* **WHAT YOU HAVE TO DO**:
Look for "With ML-r2SCAN meta-GGA, we" in the listing below, then copy exactly the line it appears in and all lines after it to the end, and nothing more.

--------------------------------

amorphous Si₀.₆₈₇N₀.₃₁₃:H (33 at.% H, ρ = 2.417 g/cm³) by ML-r2SCAN (remark: a learned potential made the glass) → DC dielectric constant 10.6
amorphous zirconium aluminum oxide (Al/(Zr+Al) = 0.41) by ML-r2SCAN (remark: a learned potential made the glass) → DC dielectric constant 17.7
amorphous Zn49Si43Ga8 oxide by ML-r2SCAN (remark: a learned potential made the glass) → DC dielectric constant 8.0
amorphous In67Co21Zr12 oxide by ML-r2SCAN (remark: a learned potential made the glass) → DC dielectric constant 17.1
amorphous Mn39Si34Ca19Au8 oxide by ML-r2SCAN (remark: a learned potential made the glass) → DC dielectric constant 9.6
amorphous silicon boron magnesium oxide (Si₀.₇₈B₀.₁₁Mg₀.₁₁O₁.₈₃₅) by ML-r2SCAN (remark: a learned potential made the glass) → DC dielectric constant 4.28
amorphous zirconium hafnium silicon oxide (Zr₀.₅₁Hf₀.₂₆Si₀.₂₃O₂) by ML-r2SCAN (remark: a learned potential made the glass) → DC dielectric constant 16.5
amorphous SiSrBON (28.2 at.% Si, 10.1 at.% Sr, 2 at.% B, 40 at.% O and 19.7 at.% N) by ML-r2SCAN (remark: a learned potential made the glass) → DC dielectric constant 8.0
amorphous titanium niobium lanthanum germanium oxide (Nb/(Ti+Nb+La+Ge) = 0.29, La/(Ti+Nb+La+Ge) = 0.16, Ge/(Ti+Nb+La+Ge) = 0.13) by ML-r2SCAN (remark: a learned potential made the glass) → DC dielectric constant 23.2
amorphous SiC₀.₂₅N₁.₅₂₈ (ρ = 2.972 g/cm³) by ML-r2SCAN (remark: a learned potential made the glass) → DC dielectric constant 8.0
amorphous tin strontium indium oxide (Sr/(Sn+Sr+In) = 0.21, In/(Sn+Sr+In) = 0.08) by ML-r2SCAN (remark: a learned potential made the glass) → DC dielectric constant 14.1
amorphous tin germanium indium oxide (Ge/(Sn+Ge+In) = 0.22, In/(Sn+Ge+In) = 0.22) by ML-r2SCAN (remark: a learned potential made the glass) → DC dielectric constant 13.8
amorphous Se-Te-Ge (5 at.% Te and 4 at.% Ge, balance Se) by ML-r2SCAN (remark: a learned potential made the glass) → DC dielectric constant 9.2
amorphous Ni63Si37 oxide by ML-r2SCAN (remark: a learned potential made the glass) → DC dielectric constant 8.1
amorphous Hf47Y40Al13 oxynitride with 19% N by ML-r2SCAN (remark: a learned potential made the glass) → DC dielectric constant 19.3
amorphous hafnium zirconium tantalum oxide (Zr/(Hf+Zr+Ta) = 0.34, Ta/(Hf+Zr+Ta) = 0.31) by ML-r2SCAN (remark: a learned potential made the glass) → DC dielectric constant 20.5
amorphous aluminum indium oxide (Al₀.₅₇In₀.₄₃O₁.₅) by ML-r2SCAN (remark: a learned potential made the glass) → DC dielectric constant 11.7
amorphous GaYON (25.4 at.% Ga, 18.4 at.% Y, 37.1 at.% O and 19.1 at.% N) by ML-r2SCAN (remark: a learned potential made the glass) → DC dielectric constant 16.4
amorphous boron aluminum silicon oxide (Al/(B+Al+Si) = 0.36, Si/(B+Al+Si) = 0.24) by ML-r2SCAN (remark: a learned potential made the glass) → DC dielectric constant 4.84
amorphous AlON (43.9 at.% Al, 36.4 at.% O and 19.6 at.% N) by ML-r2SCAN (remark: a learned potential made the glass) → DC dielectric constant 9.2
amorphous zinc silicon indium oxide (Zn₀.₈₅Si₀.₁In₀.₀₅O₁.₁₂₅) by ML-r2SCAN (remark: a learned potential made the glass) → DC dielectric constant 11.6
amorphous Y54Ti46 oxide by ML-r2SCAN (remark: a learned potential made the glass) → DC dielectric constant 22.5
amorphous tungsten hafnium lanthanum oxide (Hf/(W+Hf+La) = 0.48, La/(W+Hf+La) = 0.03) by ML-r2SCAN (remark: a learned potential made the glass) → DC dielectric constant 12.9
amorphous Zr64Ti22Ga14 oxide by ML-r2SCAN (remark: a learned potential made the glass) → DC dielectric constant 22.9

Learned estimates of DFT results for known or invented materials

Sb3Sc on an a-ZrO2 substrate by ML-DFT-r2SCAN (remark: a learned potential made the glass) → unrelaxed work of separation 1.75 J/m²
amorphous Al51Ge40Fe9 oxide by ML-r²SCAN+rVV10 (remark: a learned potential made the glass) → Young's modulus 110 GPa
amorphous Ge18Sb12Se57Te13 by ML-r²SCAN+rVV10 (remark: a learned potential made the glass) → density 4.68 g/cm³
W5Ir2C14 (Pmmn, #59) by ML-DFT-r2SCAN → shear modulus 248 GPa
ordered ZnGe0.5Si0.5N2 (I-4, #82), substitutional carbon impurity at the nitrogen site by ML-DD-RSH-CAM (remark: further charges may be stable) → transition level above valence band (0/-1) 2.13 eV
Hf4Ti2Ni3P9 (I4/mmm, #139) by ML-DFT-r2SCAN → estimated band gap 0.00 eV
ordered ZnSiAs0.5P1.5 (C2, #5), substitutional rhodium impurity at the arsenic site, in the growth that favours it most by ML-r²SCAN with HSE06 band edges (remark: further charges may be stable) → formation energy with Fermi level in mid gap 2.30 eV
Fe3As (Pm-3n), (110) surface by ML-DFT-r2SCAN → surface energy 1.41 J/m2
C6H6NNaO3S (P21/c, #14), substitutional fluorine impurity at the oxygen site by ML-r²SCAN+rVV10 with HSE06 band edges (remark: further charges may be stable) → transition level above valence band (0/-1) 2.61 eV
Rb3Ca2SbO6 (C2/m, #12) by ML-DFT-r2SCAN → static dielectric constant 10.6
a-P0.8Lu0.2O2.3–GaN interface by ML-r²SCAN with hybrid band edges (remark: a learned potential made the glass; this method failed a lab check) → electron barrier 4.57 eV
ordered Sc0.25Ga0.75N (Cm, #8), interstitial hydrogen by an ML model of the study of a defect (r²SCAN, against HSE06's band edges) (remark: further charges may be stable) → defect's formation energy in mid-gap, under the growth that favours it 0.85 eV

# Properties predicted by machine learning

With ML-r2SCAN meta-GGA, we obtain for Hf3RhIr2GaAl2 (Amm2) a spin-orbit-corrected cohesive energy E_coh of 6.11 eV atom⁻¹.
Calculations on the Cd-Ag-Pt compound Cd15Ag15Pt2 (Pm, monoclinic) with ML-r2SCAN meta-GGA yield a spin-orbit-corrected cohesive energy E_coh of 2.32 eV atom⁻¹.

--------------------------------

* **RESULT FOR THIS TASK**:
With ML-r2SCAN meta-GGA, we obtain for Hf3RhIr2GaAl2 (Amm2) a spin-orbit-corrected cohesive energy E_coh of 6.11 eV atom⁻¹.
Calculations on the Cd-Ag-Pt compound Cd15Ag15Pt2 (Pm, monoclinic) with ML-r2SCAN meta-GGA yield a spin-orbit-corrected cohesive energy E_coh of 2.32 eV atom⁻¹.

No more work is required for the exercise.